_Task objective_
Every line of the material is to be set down again without any change.

_Extracted records_
DFT results

Crystal	Space group	System	Theory	Remark	Result	measured
Ta4Co5As5	I-4, no. 82	As monovacancy, 2c site (0, 0.5, 0.25)	HSE	further charges may be stable	transition level above valence band (+1/0) 1.13 eV; transition level below conduction band (+1/0) 0.76 eV; transition level above valence band (0/-1) 1.34 eV; transition level below conduction band (0/-1) 0.54 eV	-
monoclinic ZrO2	P21/c	La on Zr's site next to interstitial F	r²SCAN	La_Zr–F_i(+1) can rearrange into a lower defect; the host may rearrange around La_Zr–F_i(+1); a lower state of La_Zr–F_i(+1) may be missing; F_i(+1) can rearrange into a lower defect; F_i can rearrange into a lower defect	binding energy (positive if they attract) (La_Zr(0) + F_i(+1) → La_Zr–F_i(+1)) 2.00 eV	-
orthorhombic antiperovskite Sr3SiO (100)	-	terminated by 2 Sr over Si, from the bulk band edges	HSE	-	electron affinity 1.05 eV	-
Ge4TeSe3	R3m	interstitial H, in the growth that favours it most	r2SCAN+rVV10 with HSE06 band edges	further charges may be stable	formation energy with Fermi level in mid gap 1.48 eV	-
ordered AlSb0.5As0.5	P-4m2, no. 115	antisite Sb on the Al sublattice	HSE	-	zero phonon line (electron capture at charge +2) 0.77 eV; relaxation energy (electron capture at charge +2) 0.24 eV; mean phonon energy (electron capture at charge +2) 25 meV; lower bound on the Huang Rhys factor (electron capture at charge +2) 9.7; classical barrier to nonradiative capture (electron capture at charge +2) 0.30 eV; emission peak if radiative (electron capture at charge +2) 0.53 eV	-
strontium digallide (10-11)	P6/mmm, no. 191	terminated by Ga over Sr	r²SCAN	-	work function 3.36 eV	-
Hf3NbC2N2 (10-11)	R-3m, no. 166	terminated by a half layer of Nb over N	r²SCAN	-	tensile surface stress averaged over directions -0.8 N/m	-
α-quartz SiO2	P3221	Zr on Si's site next to interstitial Cu	HSE	the host may rearrange around Zr_Si–Cu_i(-1)	transition level above valence band (+1/-1) 5.56 eV; transition level below conduction band (+1/-1) 2.22 eV	-
Ruddlesden–Popper Sr4Cr3O10	-	-	r2SCAN+U	-	net magnetic moment 0.00 μB/atom	-
Ba2YGaTe5	Cmc21	(010) surface, ending in half a plane of Te over Te	r2SCAN+rVV10	-	outer atoms move out from slab middle (Te) 0.00 Å	-
α-manganese(II) molybdate (001)	-	terminated by O over Mo, from the bulk band edges	r2SCAN+U	-	electron affinity 4.29 eV	-
α-Ta2C	P-3m1	(10-10) surface, ending in Ta over C	r²SCAN	-	surface energy 3.92 J/m2	-
chalcopyrite CuBS2 (103)	-	terminated by Cu over S and, on the other side, terminated by S over B	r²SCAN	-	mean surface energy 0.59 J/m²; empty surface states below conduction bottom 0.42 eV; mean tensile surface stress averaged over directions 0.7 N/m	-
Ag2ZnSiO4	Pc, no. 7	-	r²SCAN	-	energy above hull 15 meV/atom; cohesive energy 4.51 eV/atom; density 5.97 g/cm³	-
Nb0.767V0.233B	Cmcm, no. 63	random substitutional alloy	r²SCAN	-	mixing energy 44.2 meV/atom; interaction parameter 0.494 eV per shared site; density 7.15 g/cm³; volume above Vegard's law 0.9 %	-
AlB2-type scandium diboride (0001)	-	terminated by a half layer of Sc over 2 B	r²SCAN	-	work function 3.27 eV	ScB2 (P6/mmm): work function = 2.8 eV (Richardson value, stabilized emission, thermionic emission)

_Written solution_
DFT results

Crystal	Space group	System	Theory	Remark	Result	measured
Ta4Co5As5	I-4, no. 82	As monovacancy, 2c site (0, 0.5, 0.25)	HSE	further charges may be stable	transition level above valence band (+1/0) 1.13 eV; transition level below conduction band (+1/0) 0.76 eV; transition level above valence band (0/-1) 1.34 eV; transition level below conduction band (0/-1) 0.54 eV	-
monoclinic ZrO2	P21/c	La on Zr's site next to interstitial F	r²SCAN	La_Zr–F_i(+1) can rearrange into a lower defect; the host may rearrange around La_Zr–F_i(+1); a lower state of La_Zr–F_i(+1) may be missing; F_i(+1) can rearrange into a lower defect; F_i can rearrange into a lower defect	binding energy (positive if they attract) (La_Zr(0) + F_i(+1) → La_Zr–F_i(+1)) 2.00 eV	-
orthorhombic antiperovskite Sr3SiO (100)	-	terminated by 2 Sr over Si, from the bulk band edges	HSE	-	electron affinity 1.05 eV	-
Ge4TeSe3	R3m	interstitial H, in the growth that favours it most	r2SCAN+rVV10 with HSE06 band edges	further charges may be stable	formation energy with Fermi level in mid gap 1.48 eV	-
ordered AlSb0.5As0.5	P-4m2, no. 115	antisite Sb on the Al sublattice	HSE	-	zero phonon line (electron capture at charge +2) 0.77 eV; relaxation energy (electron capture at charge +2) 0.24 eV; mean phonon energy (electron capture at charge +2) 25 meV; lower bound on the Huang Rhys factor (electron capture at charge +2) 9.7; classical barrier to nonradiative capture (electron capture at charge +2) 0.30 eV; emission peak if radiative (electron capture at charge +2) 0.53 eV	-
strontium digallide (10-11)	P6/mmm, no. 191	terminated by Ga over Sr	r²SCAN	-	work function 3.36 eV	-
Hf3NbC2N2 (10-11)	R-3m, no. 166	terminated by a half layer of Nb over N	r²SCAN	-	tensile surface stress averaged over directions -0.8 N/m	-
α-quartz SiO2	P3221	Zr on Si's site next to interstitial Cu	HSE	the host may rearrange around Zr_Si–Cu_i(-1)	transition level above valence band (+1/-1) 5.56 eV; transition level below conduction band (+1/-1) 2.22 eV	-
Ruddlesden–Popper Sr4Cr3O10	-	-	r2SCAN+U	-	net magnetic moment 0.00 μB/atom	-
Ba2YGaTe5	Cmc21	(010) surface, ending in half a plane of Te over Te	r2SCAN+rVV10	-	outer atoms move out from slab middle (Te) 0.00 Å	-
α-manganese(II) molybdate (001)	-	terminated by O over Mo, from the bulk band edges	r2SCAN+U	-	electron affinity 4.29 eV	-
α-Ta2C	P-3m1	(10-10) surface, ending in Ta over C	r²SCAN	-	surface energy 3.92 J/m2	-
chalcopyrite CuBS2 (103)	-	terminated by Cu over S and, on the other side, terminated by S over B	r²SCAN	-	mean surface energy 0.59 J/m²; empty surface states below conduction bottom 0.42 eV; mean tensile surface stress averaged over directions 0.7 N/m	-
Ag2ZnSiO4	Pc, no. 7	-	r²SCAN	-	energy above hull 15 meV/atom; cohesive energy 4.51 eV/atom; density 5.97 g/cm³	-
Nb0.767V0.233B	Cmcm, no. 63	random substitutional alloy	r²SCAN	-	mixing energy 44.2 meV/atom; interaction parameter 0.494 eV per shared site; density 7.15 g/cm³; volume above Vegard's law 0.9 %	-
AlB2-type scandium diboride (0001)	-	terminated by a half layer of Sc over 2 B	r²SCAN	-	work function 3.27 eV	ScB2 (P6/mmm): work function = 2.8 eV (Richardson value, stabilized emission, thermionic emission)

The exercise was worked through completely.